== Required work ==
You are to retype exactly the line with "LaPb3 (111) (Pm-3m)/NiAs" and every line after it in the entries below.

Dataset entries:
These calculated values have been blurred a little, so none is exact

monoclinic hafnium oxide [P2_1/c], defect pair of a substitutional magnesium impurity at the hafnium site and a substitutional tantalum impurity at the hafnium site / approximate HSE06 / binding energy (energy cost of separating the pair) for Mg_Hf[-2] + Ta_Hf[-1] ⇌ (Mg_Hf–Ta_Hf)[-3]: -0.59 eV
sapphire (alumina), defect pair of a substitutional zirconium impurity at the aluminum site and hydrogen at an interstitial site / approximate HSE06 / binding energy (energy cost of separating the pair) for neutral defects: 3.95 eV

Machine-learning estimates, not calculations

formula	method	remark	work of interfacial separation [J m-2]
LaRh(111) [Cmcm]/La2O3(01-11) [P-3m1]	ML-estimated r²SCAN+rVV10	this method failed a lab check: work of separation	1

Surrogate-model predictions

| crystal | symmetry | case | theory | remark | result |
|---|---|---|---|---|---|
| wurtzite GaN | P63mc | interstitial F next to interstitial O | estimated HSE06 hybrid DFT | shallow levels aren't counted | transition level above valence band (+1/0) 0.78 eV |
| ferroelectric orthorhombic HfO<sub>2</sub> | - | Se-C pair (Se<sub>O</sub>–C<sub>i</sub>) | ML-estimated HSE06 hybrid DFT | shallow levels aren't counted | transition level above valence band (+4/0) 3.13 eV |
| zinc-blende InP | F-43m | Ga on P's site next to Lu on In's site | ML-estimated HSE06 hybrid DFT | shallow levels aren't counted | transition level above valence band (+1/0) 0.58 eV |
| monoclinic ZrO<sub>2</sub> | - | W-Co pair (W<sub>Zr</sub>–Co<sub>i</sub>) | ML-HSE06 hybrid DFT | shallow levels aren't counted | transition level above valence band (-2/-3) 5.1 eV |
| α-quartz SiO<sub>2</sub> | - | Be-Sr pair (Be<sub>Si</sub>–Sr<sub>Si</sub>) | estimated HSE06 hybrid DFT | shallow levels aren't counted | transition level above valence band (-1/-2) 3.67 eV |
| θ-Al<sub>2</sub>O<sub>3</sub> | C2/m | Ge-Te pair (Ge<sub>Al</sub>–Te<sub>O</sub>) | surrogate HSE06 hybrid DFT | shallow levels aren't counted | transition level above valence band (+2/+1) 0.94 eV |
| β-Si<sub>3</sub>N<sub>4</sub> | - | Cd-vacancy pair (Cd<sub>Si</sub>–V<sub>Si</sub>) | ML-HSE06 hybrid DFT | shallow levels aren't counted | transition level above valence band (-2/-3) 2.58 eV |
| ZB GaAs | - | Hf-vacancy pair (Hf<sub>Ga</sub>–V<sub>As</sub>) | ML-HSE06 hybrid DFT | shallow levels aren't counted | transition level above valence band (+2/0) 0.43 eV |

Surrogate-model predictions

LaPb3 (111) (Pm-3m)/NiAs (10-11) (P6_3/mmc) interface; estimated r2SCAN+rVV10; work of separation 1.87 J/m^2
RbN3 (100) (I4/mcm)/HfO2 (101) (P4_2/nmc) interface; estimated r2SCAN+rVV10; work of separation 0.77 J/m^2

== Response box ==
LaPb3 (111) (Pm-3m)/NiAs (10-11) (P6_3/mmc) interface; estimated r2SCAN+rVV10; work of separation 1.87 J/m^2
RbN3 (100) (I4/mcm)/HfO2 (101) (P4_2/nmc) interface; estimated r2SCAN+rVV10; work of separation 0.77 J/m^2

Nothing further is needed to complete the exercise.